Task directions –
Only the stretch of the listing below that runs from the line with "H at the Σ19" through the line with "0.6897 ×10¹⁵ S/m² \\" is to be printed, exactly and with both ends.
--- START ---
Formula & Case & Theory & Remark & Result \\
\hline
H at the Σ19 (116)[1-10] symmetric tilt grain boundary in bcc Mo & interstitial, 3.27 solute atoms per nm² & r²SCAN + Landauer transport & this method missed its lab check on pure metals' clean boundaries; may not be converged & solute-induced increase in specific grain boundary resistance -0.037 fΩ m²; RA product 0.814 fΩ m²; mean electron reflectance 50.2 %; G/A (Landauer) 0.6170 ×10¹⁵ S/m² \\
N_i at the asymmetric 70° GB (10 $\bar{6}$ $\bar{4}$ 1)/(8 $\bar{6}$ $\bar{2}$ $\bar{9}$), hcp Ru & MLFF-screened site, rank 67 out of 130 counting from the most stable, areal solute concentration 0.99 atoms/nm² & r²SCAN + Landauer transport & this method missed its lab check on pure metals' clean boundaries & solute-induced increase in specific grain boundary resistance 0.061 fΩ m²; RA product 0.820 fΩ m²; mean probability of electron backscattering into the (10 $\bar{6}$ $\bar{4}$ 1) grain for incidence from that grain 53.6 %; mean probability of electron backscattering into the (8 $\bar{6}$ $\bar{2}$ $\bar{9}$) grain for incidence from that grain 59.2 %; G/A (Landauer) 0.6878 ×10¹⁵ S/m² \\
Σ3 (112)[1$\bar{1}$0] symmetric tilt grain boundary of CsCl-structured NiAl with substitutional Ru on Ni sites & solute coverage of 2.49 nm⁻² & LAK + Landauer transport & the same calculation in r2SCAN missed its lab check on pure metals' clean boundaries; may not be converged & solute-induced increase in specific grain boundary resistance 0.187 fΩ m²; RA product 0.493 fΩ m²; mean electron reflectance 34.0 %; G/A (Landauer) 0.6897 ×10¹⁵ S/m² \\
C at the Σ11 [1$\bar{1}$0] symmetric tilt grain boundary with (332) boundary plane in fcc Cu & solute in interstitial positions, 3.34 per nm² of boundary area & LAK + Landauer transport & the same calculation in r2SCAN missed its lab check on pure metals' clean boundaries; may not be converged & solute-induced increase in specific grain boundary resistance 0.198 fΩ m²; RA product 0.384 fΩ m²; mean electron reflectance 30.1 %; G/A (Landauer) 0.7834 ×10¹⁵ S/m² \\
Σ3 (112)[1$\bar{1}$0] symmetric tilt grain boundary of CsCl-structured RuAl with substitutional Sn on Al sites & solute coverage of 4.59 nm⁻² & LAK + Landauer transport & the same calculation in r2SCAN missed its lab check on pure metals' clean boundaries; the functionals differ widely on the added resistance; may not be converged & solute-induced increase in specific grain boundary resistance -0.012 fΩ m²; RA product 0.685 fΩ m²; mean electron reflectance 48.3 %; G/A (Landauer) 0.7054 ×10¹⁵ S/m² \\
--- END ---
--- START ---
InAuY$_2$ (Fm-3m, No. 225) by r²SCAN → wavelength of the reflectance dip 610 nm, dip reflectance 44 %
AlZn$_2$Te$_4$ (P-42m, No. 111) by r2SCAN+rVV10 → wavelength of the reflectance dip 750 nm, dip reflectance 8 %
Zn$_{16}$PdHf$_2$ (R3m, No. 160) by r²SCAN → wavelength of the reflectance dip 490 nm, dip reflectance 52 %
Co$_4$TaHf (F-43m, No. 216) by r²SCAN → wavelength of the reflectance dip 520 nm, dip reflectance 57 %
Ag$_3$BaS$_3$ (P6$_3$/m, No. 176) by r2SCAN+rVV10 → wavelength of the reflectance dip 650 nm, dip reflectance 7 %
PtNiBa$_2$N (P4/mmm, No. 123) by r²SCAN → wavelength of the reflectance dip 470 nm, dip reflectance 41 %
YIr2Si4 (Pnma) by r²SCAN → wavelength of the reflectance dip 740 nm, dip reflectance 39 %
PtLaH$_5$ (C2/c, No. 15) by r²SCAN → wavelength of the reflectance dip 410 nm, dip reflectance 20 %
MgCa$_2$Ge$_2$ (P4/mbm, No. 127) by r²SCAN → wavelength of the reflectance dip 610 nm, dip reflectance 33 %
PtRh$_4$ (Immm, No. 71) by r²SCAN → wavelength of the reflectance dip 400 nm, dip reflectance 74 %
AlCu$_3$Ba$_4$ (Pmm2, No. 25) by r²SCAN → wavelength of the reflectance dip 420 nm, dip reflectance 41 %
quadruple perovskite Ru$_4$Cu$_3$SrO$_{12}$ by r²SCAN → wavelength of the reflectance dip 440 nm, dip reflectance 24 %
--- END ---
Task result –
H at the Σ19 (116)[1-10] symmetric tilt grain boundary in bcc Mo & interstitial, 3.27 solute atoms per nm² & r²SCAN + Landauer transport & this method missed its lab check on pure metals' clean boundaries; may not be converged & solute-induced increase in specific grain boundary resistance -0.037 fΩ m²; RA product 0.814 fΩ m²; mean electron reflectance 50.2 %; G/A (Landauer) 0.6170 ×10¹⁵ S/m² \\
N_i at the asymmetric 70° GB (10 $\bar{6}$ $\bar{4}$ 1)/(8 $\bar{6}$ $\bar{2}$ $\bar{9}$), hcp Ru & MLFF-screened site, rank 67 out of 130 counting from the most stable, areal solute concentration 0.99 atoms/nm² & r²SCAN + Landauer transport & this method missed its lab check on pure metals' clean boundaries & solute-induced increase in specific grain boundary resistance 0.061 fΩ m²; RA product 0.820 fΩ m²; mean probability of electron backscattering into the (10 $\bar{6}$ $\bar{4}$ 1) grain for incidence from that grain 53.6 %; mean probability of electron backscattering into the (8 $\bar{6}$ $\bar{2}$ $\bar{9}$) grain for incidence from that grain 59.2 %; G/A (Landauer) 0.6878 ×10¹⁵ S/m² \\
Σ3 (112)[1$\bar{1}$0] symmetric tilt grain boundary of CsCl-structured NiAl with substitutional Ru on Ni sites & solute coverage of 2.49 nm⁻² & LAK + Landauer transport & the same calculation in r2SCAN missed its lab check on pure metals' clean boundaries; may not be converged & solute-induced increase in specific grain boundary resistance 0.187 fΩ m²; RA product 0.493 fΩ m²; mean electron reflectance 34.0 %; G/A (Landauer) 0.6897 ×10¹⁵ S/m² \\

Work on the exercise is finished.